=== Your goal ===
Copy every line that holds the string "orthorhombic" from the data below.

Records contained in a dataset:
━━━
Machine-learning estimates, not calculations

ML-estimated HSE06 hybrid DFT run on LaAlO3 (space group R-3c), Fe migration by the interstitial mechanism, rhombohedral, charge +3 finished: migration barrier = 2.08 eV
estimated r2SCAN meta-GGA run on monoclinic zirconia (space group P2₁/c), Alᵢ migration, charge state -1 finished: migration barrier = 2.13 eV
surrogate r2SCAN meta-GGA run on GeO2 (space group P42/mnm), Mo migration by the interstitial mechanism, rutile, charge +3 finished: migration barrier = 1.6 eV
ML-predicted r2SCAN meta-GGA run on SiC (space group P63mc), Co migration by the interstitial mechanism, 4H, charge +1 finished: migration barrier = 2.22 eV
estimated HSE06 hybrid DFT run on β-silicon nitride (space group P6₃/m), Mgᵢ migration, charge state 0 finished: migration barrier = 0.34 eV
estimated HSE06 hybrid DFT run on zinc-blende gallium arsenide (space group F4̄3m), Niᵢ migration, charge state +2 finished: migration barrier = 0.66 eV
ML-estimated r2SCAN meta-GGA run on anatase titanium dioxide (space group I4₁/amd), Ruᵢ migration, charge state +1 finished: migration barrier = 1.36 eV
ML-HSE06 hybrid DFT run on β-gallium oxide (space group C2/m), Mnᵢ migration, charge state +1 finished: migration barrier = 0.31 eV
estimated r2SCAN meta-GGA run on wurtzite gallium nitride (space group P6₃mc), Niᵢ migration, charge state +1 finished: migration barrier = 0.79 eV
ML-HSE06 hybrid DFT run on θ-alumina (space group C2/m), Siᵢ migration, charge state -2 finished: migration barrier = 0.93 eV
ML-r2SCAN meta-GGA run on fluorite-type calcium fluoride (space group Fm3̄m), Moᵢ migration, charge state +3 finished: migration barrier = 2.58 eV
ML-estimated r2SCAN meta-GGA run on bcc tungsten (space group Im3̄m), W-vacancy-assisted migration of W-site Na finished: migration barrier = 2 eV
ML-estimated r2SCAN meta-GGA run on ZrSiO4 (space group I41/amd), vanadium migration by the interstitial mechanism, zircon-type, charge +3 finished: migration barrier = 0.55 eV
ML-estimated HSE06 hybrid DFT run on α-quartz silica (space group P3₂21), Brᵢ migration, charge state -1 finished: migration barrier = 0.27 eV
ML-r2SCAN meta-GGA run on zinc-blende cadmium telluride (space group F4̄3m), Sbᵢ migration, charge state +1 finished: migration barrier = 0.56 eV
ML-predicted r2SCAN meta-GGA run on TiSi2 (space group Fddd), N migration by the vacancy mechanism, C54, on Ti's site, paired with a vacancy of Ti finished: migration barrier = 3.92 eV
ML-estimated HSE06 hybrid DFT run on diamond-cubic germanium (space group Fd3̄m), Coᵢ migration, charge state 0 finished: migration barrier = 0.14 eV
ML-r2SCAN meta-GGA run on zinc-blende ZnTe (space group F4̄3m), Wᵢ migration, charge state +2 finished: migration barrier = 1.12 eV
ML-r2SCAN meta-GGA run on diamond-cubic carbon (space group Fd3̄m), C-vacancy-assisted migration of C-site Mn, charge state -1 finished: migration barrier = 7.77 eV
ML-HSE06 hybrid DFT run on polar orthorhombic hafnium oxide (space group Pca2₁), interstitial vanadium diffusion, charge state 0 finished: migration barrier = 2.3 eV
estimated r2SCAN meta-GGA run on fluorite-type cobalt disilicide (space group Fm3̄m), Si-vacancy-assisted migration of Si-site Ga finished: migration barrier = 1.95 eV
ML-estimated r2SCAN meta-GGA run on zinc-blende ZnSe (space group F4̄3m), Se-vacancy-assisted migration of Se-site S, charge state +1 finished: migration barrier = 1.89 eV
ML-predicted HSE06 hybrid DFT run on zinc-blende ZnS (space group F4̄3m), Hfᵢ migration, charge state +1 finished: migration barrier = 1.21 eV
estimated HSE06 hybrid DFT run on rutile tin dioxide (space group P4₂/mnm), Crᵢ migration, charge state +4 finished: migration barrier = 1.13 eV
surrogate r2SCAN meta-GGA run on tetragonal tin monoxide (space group P4/nmm), Beᵢ migration, charge state +2 finished: migration barrier = 0.78 eV
ML-estimated HSE06 hybrid DFT run on zinc-blende aluminum arsenide (space group F4̄3m), Heᵢ migration, charge state 0 finished: migration barrier = 0.82 eV
ML-r2SCAN meta-GGA run on hexagonal boron nitride (space group P6₃/mmc), Crᵢ migration, charge state +2 finished: migration barrier = 0.46 eV
surrogate r2SCAN meta-GGA run on GaP (space group F-43m), F migration by the interstitial mechanism, zinc-blende, charge +1 finished: migration barrier = 1.51 eV
surrogate r2SCAN meta-GGA run on bixbyite scandium oxide (space group Ia3̄), Sc-vacancy-assisted migration of Sc-site Fe, charge state -1 finished: migration barrier = 2.66 eV
ML-HSE06 hybrid DFT run on orthorhombic disilicon dinitride oxide (space group Cmc2₁), Moᵢ migration, charge state 0 finished: migration barrier = 0.81 eV
estimated r2SCAN meta-GGA run on MgO (space group Fm-3m), Ar migration by the interstitial mechanism, rock-salt, charge -2 finished: migration barrier = 1.45 eV
ML-estimated HSE06 hybrid DFT run on bulk 2H-molybdenum disulfide (space group P6₃/mmc), Niᵢ migration, charge state +1 finished: migration barrier = 0.63 eV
━━━
=== Exercise solution ===
ML-HSE06 hybrid DFT run on polar orthorhombic hafnium oxide (space group Pca2₁), interstitial vanadium diffusion, charge state 0 finished: migration barrier = 2.3 eV
ML-HSE06 hybrid DFT run on orthorhombic disilicon dinitride oxide (space group Cmc2₁), Moᵢ migration, charge state 0 finished: migration barrier = 0.81 eV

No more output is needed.